- Work instruction
Exactly the lines below from the one with "Si 7.206 16.832 8.611" up to and including the one with "Pt 2.411 11.167 19.316" make up the answer, with nothing else added.

- Materials provided
Relaxed surfaces of PtSiS (P213)

Miller indices refer to the conventional cell with roughly a = 5.7 Å. A slab's termination, or an adsorbate's site, needn't be the most stable one. Unless it was free, the lattice is the bulk crystal's, which may come from another functional.

A (100) slab (8 Pt, 8 S and 8 Si atoms), relaxed in r2SCAN:
24
Lattice="5.808 0 0 0 5.808 0 0 0 24.2401" pbc="T T F"
S 2.061 2.004 7.099
Pt 5.589 2.646 7.54
Si 0.599 4.688 7.855
Pt 2.703 5.642 7.927
Si 3.456 3.364 8.197
S 4.993 0.506 8.282
Si 2.291 0.864 10.076
S 0.752 3.884 10.129
Pt 3 3.051 10.576
Pt 0.07 0.305 10.767
Si 5.189 2.519 11.219
S 3.584 5.373 11.285
S 2.224 2.469 12.955
Si 0.619 5.423 13.021
Pt 5.738 3.209 13.474
Pt 2.808 0.147 13.664
S 5.056 0.98 14.112
Si 3.517 3.768 14.165
Si 2.352 0.46 16.043
S 0.815 3.41 15.958
Pt 3.105 2.738 16.313
Si 5.209 1.784 16.385
Pt 0.219 5.55 16.7
S 3.747 4.908 17.141

A (110) slab (12 Pt, 12 S and 12 Si atoms), relaxed in r2SCAN:
36
Lattice="5.808 0 0 0 8.2138 0 0 0 26.7442" pbc="T T F"
S 0.722 6.155 7.055
S 3.317 3.352 7.911
Pt 5.674 4.078 8.408
Si 2.011 4.997 8.386
Pt 5.709 8.129 8.427
Si 3.578 0.039 9.129
Si 0.415 1.997 9.362
Pt 2.705 1.972 10.18
Pt 2.931 6.19 10.22
Si 5.135 5.268 10.33
S 0.673 7.047 10.395
S 5.062 2.038 11.24
S 2.194 4.096 11.394
Si 2.235 0.9 12.305
S 3.531 7.312 12.339
Pt 5.702 4.178 12.358
Pt 0.016 8.204 12.461
Si 3.481 4.112 13.206
Si 0.577 6.156 13.538
Pt 2.92 2.064 14.283
Si 5.139 1.154 14.439
S 0.627 2.955 14.405
Pt 2.798 6.089 14.387
S 5.098 6.171 15.35
S 2.158 0.016 15.505
S 3.577 3.22 16.349
Si 2.231 4.999 16.414
Pt 0.027 4.078 16.524
Pt 5.609 0.081 16.564
Si 3.319 0.057 17.382
Si 0.674 2.014 17.616
Pt 2.805 2.138 18.317
Pt 2.769 6.189 18.336
Si 4.915 5.27 18.359
S 0.413 6.915 18.833
S 3.626 4.113 19.689

A (201) slab (16 Pt, 16 S and 16 Si atoms), relaxed in r2SCAN with the first 20 atoms held:
48
Lattice="5.808 0 0 0 12.9871 0 0 0 25.7662" pbc="T T F"
S 5.154 9.383 10.864
S 0.654 6.072 10.993
Pt 2.96 5.17 11.21
Pt 5.752 11.763 11.26
Si 5.184 4.358 11.564
Si 0.624 1.02 11.747
Si 3.528 11.967 12.122
Si 2.28 8.629 12.305
Pt 2.848 1.224 12.609
Pt 0.056 7.817 12.659
S 3.558 6.915 12.876
S 2.25 3.604 13.005
S 5.154 1.591 13.461
S 0.654 11.267 13.59
Pt 2.96 10.365 13.808
Pt 5.752 3.971 13.858
Si 5.184 9.552 14.162
Si 0.624 6.214 14.344
Si 3.528 4.175 14.72
Si 2.28 0.837 14.902
S 3.567 9.518 7.513
Pt 0.012 10.435 7.718
Si 2.231 11.161 7.836
S 2.312 5.219 8.001
S 0.758 1.026 8.307
Pt 3.026 0.176 8.541
Pt 5.79 6.471 8.771
Si 5.2 12.384 8.939
Si 0.591 8.668 9.133
Si 3.522 6.601 9.409
Si 2.211 3.67 9.689
S 3.6 1.942 9.979
Pt 0.102 2.652 10.035
Pt 2.82 8.867 9.973
S 2.19 11.206 10.507
Pt 2.897 6.411 15.102
Pt 0.103 0.027 15.166
S 3.664 12.113 15.256
S 5.134 7.056 16.039
S 2.138 8.974 15.953
Pt 2.874 2.546 16.302
S 0.602 3.375 16.488
Pt 5.633 9.533 16.504
Si 5.054 1.667 16.616
Si 3.506 10.44 16.85
Si 0.579 11.797 17.186
Pt 2.703 12.153 18.052
S 4.981 0.222 18.412

A (511) slab (40 Pt, 40 S and 40 Si atoms), relaxed in r2SCAN with the first 60 atoms held:
120
Lattice="8.2138 0 0 4.1069 21.34 0 0 0 27.7451" pbc="T T F"
S 8.214 16.519 11.3
Si 2.053 10.108 11.424
Si 2.936 4.968 11.581
Pt 8.135 7.098 11.569
Si 3.224 15.638 11.581
Pt 10.346 17.768 11.569
Pt 4.107 7.053 11.698
S 5.235 9.267 11.693
Pt 6.16 17.874 11.655
S 9.139 19.937 11.693
S 6.16 4.069 11.804
Si 4.107 19.08 11.904
S 4.107 12.568 12.418
Si 6.16 6.156 12.542
Si 7.043 1.016 12.699
Pt 4.028 3.146 12.687
Si 7.331 11.686 12.699
Pt 6.239 13.816 12.687
Pt 8.214 3.101 12.815
S 1.128 5.315 12.811
Pt 10.267 13.922 12.772
S 5.032 15.985 12.811
S 2.053 0.118 12.922
Si 8.214 15.128 13.022
S 8.214 8.616 13.536
Si 2.053 2.205 13.659
Si 3.224 7.734 13.817
Pt 2.132 9.864 13.805
Si 7.043 18.404 13.817
Pt 4.028 20.534 13.805
S 5.235 1.364 13.929
Pt 6.16 9.971 13.89
S 9.139 12.034 13.929
Pt 8.214 20.489 13.933
S 10.267 17.506 14.039
Si 4.107 11.176 14.14
S 4.107 4.664 14.654
Si 10.267 19.593 14.777
Si 7.331 3.782 14.934
Pt 6.239 5.913 14.922
Si 2.936 14.452 14.934
Pt 8.135 16.583 14.922
Pt 2.053 6.019 15.008
S 5.032 8.082 15.046
S 5.235 18.752 15.046
Pt 4.107 16.537 15.051
S 6.16 13.554 15.157
Si 8.214 7.224 15.258
S 8.214 0.712 15.771
Si 6.16 15.641 15.895
Pt 2.132 1.961 16.04
Pt 4.028 12.631 16.04
Pt 6.16 2.067 16.126
Si 7.043 10.5 16.052
Si 7.331 21.17 16.052
S 0.925 4.13 16.164
Pt 8.214 12.585 16.169
S 9.342 14.8 16.164
S 2.053 9.602 16.275
Si 4.107 3.273 16.375
S 6.191 19.816 7.243
Pt 8.229 1.404 7.345
Si 11.114 20.794 7.292
Si 1.963 0.459 8.116
Pt 3.978 19.017 8.295
S 9.199 21.119 8.252
S 10.288 15.863 8.366
Pt 8.172 18.911 8.418
Si 7.206 16.832 8.611
S 4.126 3.203 8.964
Si 10.261 17.94 9.142
Si 7.346 2.198 9.32
Pt 8.156 14.927 9.326
S 5.161 17.106 9.284
Pt 6.332 4.239 9.431
Pt 2.118 4.406 9.542
S 6.177 11.881 9.475
Pt 4.068 14.943 9.488
Si 3.115 12.851 9.614
Si 8.282 5.453 9.761
Si 6.177 13.967 10.213
S 4.103 20.473 10.221
S 9.311 13.163 10.417
Pt 2.149 0.37 10.459
Pt 6.14 0.507 10.516
Pt 4.064 11.038 10.536
Si 7.327 19.617 10.522
S 0.926 2.483 10.563
S 2.102 8.05 10.624
Pt 8.196 11.046 10.608
Si 4.115 1.791 10.669
Si 7.203 9.028 10.879
Si 10.249 11.678 16.991
Pt 4.123 8.66 17.077
S 8.381 18.122 17.073
Pt 10.456 19.328 17.123
Si 4.289 20.355 17.145
Si 2.947 6.609 17.185
S 5.157 10.85 17.181
Pt 6.316 19.366 17.205
S 5.105 0.135 17.284
Pt 8.147 8.735 17.25
Si 3.422 17.155 17.347
S 6.274 5.76 17.645
Pt 4.197 4.857 18.04
Si 6.052 7.87 18.127
S 4.388 14.055 18.199
Pt 6.485 15.288 18.236
Si 8.601 16.22 18.165
Si 7.648 13.153 18.445
S 5.345 17.457 18.43
Pt 10.641 15.353 18.522
S 1.715 7.228 18.912
Si 3.326 8.91 19.197
Pt 2.411 11.167 19.316
Si 4.589 12.08 19.284
S 8.499 10.068 19.37
S 9.587 13.38 19.543
Pt 6.72 11.491 19.695
S 5.223 8.253 20.177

- Output for this task
Si 7.206 16.832 8.611
S 4.126 3.203 8.964
Si 10.261 17.94 9.142
Si 7.346 2.198 9.32
Pt 8.156 14.927 9.326
S 5.161 17.106 9.284
Pt 6.332 4.239 9.431
Pt 2.118 4.406 9.542
S 6.177 11.881 9.475
Pt 4.068 14.943 9.488
Si 3.115 12.851 9.614
Si 8.282 5.453 9.761
Si 6.177 13.967 10.213
S 4.103 20.473 10.221
S 9.311 13.163 10.417
Pt 2.149 0.37 10.459
Pt 6.14 0.507 10.516
Pt 4.064 11.038 10.536
Si 7.327 19.617 10.522
S 0.926 2.483 10.563
S 2.102 8.05 10.624
Pt 8.196 11.046 10.608
Si 4.115 1.791 10.669
Si 7.203 9.028 10.879
Si 10.249 11.678 16.991
Pt 4.123 8.66 17.077
S 8.381 18.122 17.073
Pt 10.456 19.328 17.123
Si 4.289 20.355 17.145
Si 2.947 6.609 17.185
S 5.157 10.85 17.181
Pt 6.316 19.366 17.205
S 5.105 0.135 17.284
Pt 8.147 8.735 17.25
Si 3.422 17.155 17.347
S 6.274 5.76 17.645
Pt 4.197 4.857 18.04
Si 6.052 7.87 18.127
S 4.388 14.055 18.199
Pt 6.485 15.288 18.236
Si 8.601 16.22 18.165
Si 7.648 13.153 18.445
S 5.345 17.457 18.43
Pt 10.641 15.353 18.522
S 1.715 7.228 18.912
Si 3.326 8.91 19.197
Pt 2.411 11.167 19.316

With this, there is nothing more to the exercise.